§ **EXERCISE GOAL**
The response must reproduce every record below without alteration.

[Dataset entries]
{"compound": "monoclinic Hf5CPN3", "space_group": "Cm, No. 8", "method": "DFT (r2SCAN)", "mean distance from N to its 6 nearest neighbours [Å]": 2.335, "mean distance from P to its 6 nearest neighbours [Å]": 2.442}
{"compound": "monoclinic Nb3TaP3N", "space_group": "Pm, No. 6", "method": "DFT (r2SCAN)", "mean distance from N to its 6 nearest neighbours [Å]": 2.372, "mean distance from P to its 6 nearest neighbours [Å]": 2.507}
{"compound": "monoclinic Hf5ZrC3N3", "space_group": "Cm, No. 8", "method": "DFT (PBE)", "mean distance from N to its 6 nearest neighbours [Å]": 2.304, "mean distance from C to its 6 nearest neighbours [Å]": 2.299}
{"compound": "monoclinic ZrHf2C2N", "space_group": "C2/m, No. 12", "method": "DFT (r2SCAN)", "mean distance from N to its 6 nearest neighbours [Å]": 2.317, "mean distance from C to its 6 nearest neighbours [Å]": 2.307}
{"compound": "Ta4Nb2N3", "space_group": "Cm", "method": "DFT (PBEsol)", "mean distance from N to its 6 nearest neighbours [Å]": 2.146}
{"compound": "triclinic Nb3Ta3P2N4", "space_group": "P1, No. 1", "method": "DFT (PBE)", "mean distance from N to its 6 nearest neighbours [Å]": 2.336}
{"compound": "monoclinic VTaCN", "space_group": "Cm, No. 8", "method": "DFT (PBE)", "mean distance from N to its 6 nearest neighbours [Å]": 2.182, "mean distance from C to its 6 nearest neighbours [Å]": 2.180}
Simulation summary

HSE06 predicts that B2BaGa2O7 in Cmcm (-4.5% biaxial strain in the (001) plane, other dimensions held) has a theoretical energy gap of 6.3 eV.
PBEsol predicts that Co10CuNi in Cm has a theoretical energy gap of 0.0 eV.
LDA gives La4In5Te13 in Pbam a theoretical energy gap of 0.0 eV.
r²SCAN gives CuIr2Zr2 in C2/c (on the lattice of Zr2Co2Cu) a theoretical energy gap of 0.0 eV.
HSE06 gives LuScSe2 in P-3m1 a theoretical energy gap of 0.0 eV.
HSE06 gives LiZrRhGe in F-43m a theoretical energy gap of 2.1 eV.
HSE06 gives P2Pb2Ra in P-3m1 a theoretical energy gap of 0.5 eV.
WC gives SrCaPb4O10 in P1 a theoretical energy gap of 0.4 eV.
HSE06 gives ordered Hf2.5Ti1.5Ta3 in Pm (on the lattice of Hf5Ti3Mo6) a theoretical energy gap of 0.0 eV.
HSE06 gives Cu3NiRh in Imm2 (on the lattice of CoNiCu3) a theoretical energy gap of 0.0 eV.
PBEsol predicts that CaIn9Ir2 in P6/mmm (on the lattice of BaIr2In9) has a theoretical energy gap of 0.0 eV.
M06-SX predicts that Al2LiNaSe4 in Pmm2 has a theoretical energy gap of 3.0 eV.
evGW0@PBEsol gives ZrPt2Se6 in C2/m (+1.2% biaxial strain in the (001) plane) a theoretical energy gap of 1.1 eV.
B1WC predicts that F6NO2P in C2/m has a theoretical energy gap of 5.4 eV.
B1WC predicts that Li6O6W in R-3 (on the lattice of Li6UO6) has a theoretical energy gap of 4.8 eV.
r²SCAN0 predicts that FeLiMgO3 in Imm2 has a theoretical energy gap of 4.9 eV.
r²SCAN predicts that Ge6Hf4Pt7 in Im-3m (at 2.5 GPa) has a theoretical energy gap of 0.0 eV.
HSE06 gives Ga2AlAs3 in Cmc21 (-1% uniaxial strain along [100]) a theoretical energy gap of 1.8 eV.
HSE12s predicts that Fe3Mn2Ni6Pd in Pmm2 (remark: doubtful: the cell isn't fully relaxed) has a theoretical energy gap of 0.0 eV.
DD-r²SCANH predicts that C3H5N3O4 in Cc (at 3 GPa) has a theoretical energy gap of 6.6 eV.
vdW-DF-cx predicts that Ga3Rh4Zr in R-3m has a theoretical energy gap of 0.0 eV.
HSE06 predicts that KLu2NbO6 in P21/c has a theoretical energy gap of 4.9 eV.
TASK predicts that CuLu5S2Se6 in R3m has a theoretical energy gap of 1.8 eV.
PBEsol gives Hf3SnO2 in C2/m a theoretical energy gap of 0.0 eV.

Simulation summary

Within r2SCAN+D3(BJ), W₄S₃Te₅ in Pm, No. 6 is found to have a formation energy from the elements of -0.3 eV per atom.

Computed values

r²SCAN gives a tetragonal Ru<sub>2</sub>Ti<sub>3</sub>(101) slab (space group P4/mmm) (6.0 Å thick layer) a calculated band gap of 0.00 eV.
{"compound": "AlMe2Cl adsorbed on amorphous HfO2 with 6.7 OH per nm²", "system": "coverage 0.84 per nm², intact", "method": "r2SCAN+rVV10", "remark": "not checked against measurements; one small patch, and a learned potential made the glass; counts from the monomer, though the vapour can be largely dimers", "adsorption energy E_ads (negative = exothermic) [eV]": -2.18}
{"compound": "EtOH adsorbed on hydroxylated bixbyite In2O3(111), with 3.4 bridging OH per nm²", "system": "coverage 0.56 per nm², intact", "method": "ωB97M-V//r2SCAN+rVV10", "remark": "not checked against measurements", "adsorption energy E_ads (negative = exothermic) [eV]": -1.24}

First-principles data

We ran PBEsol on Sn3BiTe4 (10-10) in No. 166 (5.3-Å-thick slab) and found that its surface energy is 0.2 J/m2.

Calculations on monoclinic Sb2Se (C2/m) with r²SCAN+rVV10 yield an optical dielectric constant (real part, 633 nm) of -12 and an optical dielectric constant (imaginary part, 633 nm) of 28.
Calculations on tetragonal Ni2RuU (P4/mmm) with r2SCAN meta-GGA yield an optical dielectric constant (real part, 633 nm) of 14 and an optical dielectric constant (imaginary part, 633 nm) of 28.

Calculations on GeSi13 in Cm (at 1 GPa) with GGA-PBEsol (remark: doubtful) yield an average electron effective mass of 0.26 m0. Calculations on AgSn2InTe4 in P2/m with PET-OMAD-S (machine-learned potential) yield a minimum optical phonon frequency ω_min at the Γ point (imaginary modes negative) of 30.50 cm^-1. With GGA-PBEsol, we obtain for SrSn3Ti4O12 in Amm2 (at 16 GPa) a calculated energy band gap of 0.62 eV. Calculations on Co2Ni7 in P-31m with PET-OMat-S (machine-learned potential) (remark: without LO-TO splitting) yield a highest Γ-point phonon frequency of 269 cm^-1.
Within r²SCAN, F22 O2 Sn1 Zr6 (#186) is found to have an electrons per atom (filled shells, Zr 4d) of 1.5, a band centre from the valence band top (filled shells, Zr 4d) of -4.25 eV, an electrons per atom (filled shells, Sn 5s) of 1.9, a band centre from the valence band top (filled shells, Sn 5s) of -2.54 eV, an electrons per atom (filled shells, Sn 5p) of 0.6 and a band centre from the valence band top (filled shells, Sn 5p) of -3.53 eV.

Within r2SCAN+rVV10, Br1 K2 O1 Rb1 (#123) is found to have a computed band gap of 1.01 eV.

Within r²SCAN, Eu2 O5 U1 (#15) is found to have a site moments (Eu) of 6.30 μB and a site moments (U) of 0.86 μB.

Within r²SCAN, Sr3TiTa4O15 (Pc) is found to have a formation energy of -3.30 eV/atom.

§ **RESULT**
{"compound": "monoclinic Hf5CPN3", "space_group": "Cm, No. 8", "method": "DFT (r2SCAN)", "mean distance from N to its 6 nearest neighbours [Å]": 2.335, "mean distance from P to its 6 nearest neighbours [Å]": 2.442}
{"compound": "monoclinic Nb3TaP3N", "space_group": "Pm, No. 6", "method": "DFT (r2SCAN)", "mean distance from N to its 6 nearest neighbours [Å]": 2.372, "mean distance from P to its 6 nearest neighbours [Å]": 2.507}
{"compound": "monoclinic Hf5ZrC3N3", "space_group": "Cm, No. 8", "method": "DFT (PBE)", "mean distance from N to its 6 nearest neighbours [Å]": 2.304, "mean distance from C to its 6 nearest neighbours [Å]": 2.299}
{"compound": "monoclinic ZrHf2C2N", "space_group": "C2/m, No. 12", "method": "DFT (r2SCAN)", "mean distance from N to its 6 nearest neighbours [Å]": 2.317, "mean distance from C to its 6 nearest neighbours [Å]": 2.307}
{"compound": "Ta4Nb2N3", "space_group": "Cm", "method": "DFT (PBEsol)", "mean distance from N to its 6 nearest neighbours [Å]": 2.146}
{"compound": "triclinic Nb3Ta3P2N4", "space_group": "P1, No. 1", "method": "DFT (PBE)", "mean distance from N to its 6 nearest neighbours [Å]": 2.336}
{"compound": "monoclinic VTaCN", "space_group": "Cm, No. 8", "method": "DFT (PBE)", "mean distance from N to its 6 nearest neighbours [Å]": 2.182, "mean distance from C to its 6 nearest neighbours [Å]": 2.180}
Simulation summary

HSE06 predicts that B2BaGa2O7 in Cmcm (-4.5% biaxial strain in the (001) plane, other dimensions held) has a theoretical energy gap of 6.3 eV.
PBEsol predicts that Co10CuNi in Cm has a theoretical energy gap of 0.0 eV.
LDA gives La4In5Te13 in Pbam a theoretical energy gap of 0.0 eV.
r²SCAN gives CuIr2Zr2 in C2/c (on the lattice of Zr2Co2Cu) a theoretical energy gap of 0.0 eV.
HSE06 gives LuScSe2 in P-3m1 a theoretical energy gap of 0.0 eV.
HSE06 gives LiZrRhGe in F-43m a theoretical energy gap of 2.1 eV.
HSE06 gives P2Pb2Ra in P-3m1 a theoretical energy gap of 0.5 eV.
WC gives SrCaPb4O10 in P1 a theoretical energy gap of 0.4 eV.
HSE06 gives ordered Hf2.5Ti1.5Ta3 in Pm (on the lattice of Hf5Ti3Mo6) a theoretical energy gap of 0.0 eV.
HSE06 gives Cu3NiRh in Imm2 (on the lattice of CoNiCu3) a theoretical energy gap of 0.0 eV.
PBEsol predicts that CaIn9Ir2 in P6/mmm (on the lattice of BaIr2In9) has a theoretical energy gap of 0.0 eV.
M06-SX predicts that Al2LiNaSe4 in Pmm2 has a theoretical energy gap of 3.0 eV.
evGW0@PBEsol gives ZrPt2Se6 in C2/m (+1.2% biaxial strain in the (001) plane) a theoretical energy gap of 1.1 eV.
B1WC predicts that F6NO2P in C2/m has a theoretical energy gap of 5.4 eV.
B1WC predicts that Li6O6W in R-3 (on the lattice of Li6UO6) has a theoretical energy gap of 4.8 eV.
r²SCAN0 predicts that FeLiMgO3 in Imm2 has a theoretical energy gap of 4.9 eV.
r²SCAN predicts that Ge6Hf4Pt7 in Im-3m (at 2.5 GPa) has a theoretical energy gap of 0.0 eV.
HSE06 gives Ga2AlAs3 in Cmc21 (-1% uniaxial strain along [100]) a theoretical energy gap of 1.8 eV.
HSE12s predicts that Fe3Mn2Ni6Pd in Pmm2 (remark: doubtful: the cell isn't fully relaxed) has a theoretical energy gap of 0.0 eV.
DD-r²SCANH predicts that C3H5N3O4 in Cc (at 3 GPa) has a theoretical energy gap of 6.6 eV.
vdW-DF-cx predicts that Ga3Rh4Zr in R-3m has a theoretical energy gap of 0.0 eV.
HSE06 predicts that KLu2NbO6 in P21/c has a theoretical energy gap of 4.9 eV.
TASK predicts that CuLu5S2Se6 in R3m has a theoretical energy gap of 1.8 eV.
PBEsol gives Hf3SnO2 in C2/m a theoretical energy gap of 0.0 eV.

Simulation summary

Within r2SCAN+D3(BJ), W₄S₃Te₅ in Pm, No. 6 is found to have a formation energy from the elements of -0.3 eV per atom.

Computed values

r²SCAN gives a tetragonal Ru<sub>2</sub>Ti<sub>3</sub>(101) slab (space group P4/mmm) (6.0 Å thick layer) a calculated band gap of 0.00 eV.
{"compound": "AlMe2Cl adsorbed on amorphous HfO2 with 6.7 OH per nm²", "system": "coverage 0.84 per nm², intact", "method": "r2SCAN+rVV10", "remark": "not checked against measurements; one small patch, and a learned potential made the glass; counts from the monomer, though the vapour can be largely dimers", "adsorption energy E_ads (negative = exothermic) [eV]": -2.18}
{"compound": "EtOH adsorbed on hydroxylated bixbyite In2O3(111), with 3.4 bridging OH per nm²", "system": "coverage 0.56 per nm², intact", "method": "ωB97M-V//r2SCAN+rVV10", "remark": "not checked against measurements", "adsorption energy E_ads (negative = exothermic) [eV]": -1.24}

First-principles data

We ran PBEsol on Sn3BiTe4 (10-10) in No. 166 (5.3-Å-thick slab) and found that its surface energy is 0.2 J/m2.

Calculations on monoclinic Sb2Se (C2/m) with r²SCAN+rVV10 yield an optical dielectric constant (real part, 633 nm) of -12 and an optical dielectric constant (imaginary part, 633 nm) of 28.
Calculations on tetragonal Ni2RuU (P4/mmm) with r2SCAN meta-GGA yield an optical dielectric constant (real part, 633 nm) of 14 and an optical dielectric constant (imaginary part, 633 nm) of 28.

Calculations on GeSi13 in Cm (at 1 GPa) with GGA-PBEsol (remark: doubtful) yield an average electron effective mass of 0.26 m0. Calculations on AgSn2InTe4 in P2/m with PET-OMAD-S (machine-learned potential) yield a minimum optical phonon frequency ω_min at the Γ point (imaginary modes negative) of 30.50 cm^-1. With GGA-PBEsol, we obtain for SrSn3Ti4O12 in Amm2 (at 16 GPa) a calculated energy band gap of 0.62 eV. Calculations on Co2Ni7 in P-31m with PET-OMat-S (machine-learned potential) (remark: without LO-TO splitting) yield a highest Γ-point phonon frequency of 269 cm^-1.
Within r²SCAN, F22 O2 Sn1 Zr6 (#186) is found to have an electrons per atom (filled shells, Zr 4d) of 1.5, a band centre from the valence band top (filled shells, Zr 4d) of -4.25 eV, an electrons per atom (filled shells, Sn 5s) of 1.9, a band centre from the valence band top (filled shells, Sn 5s) of -2.54 eV, an electrons per atom (filled shells, Sn 5p) of 0.6 and a band centre from the valence band top (filled shells, Sn 5p) of -3.53 eV.

Within r2SCAN+rVV10, Br1 K2 O1 Rb1 (#123) is found to have a computed band gap of 1.01 eV.

Within r²SCAN, Eu2 O5 U1 (#15) is found to have a site moments (Eu) of 6.30 μB and a site moments (U) of 0.86 μB.

Within r²SCAN, Sr3TiTa4O15 (Pc) is found to have a formation energy of -3.30 eV/atom.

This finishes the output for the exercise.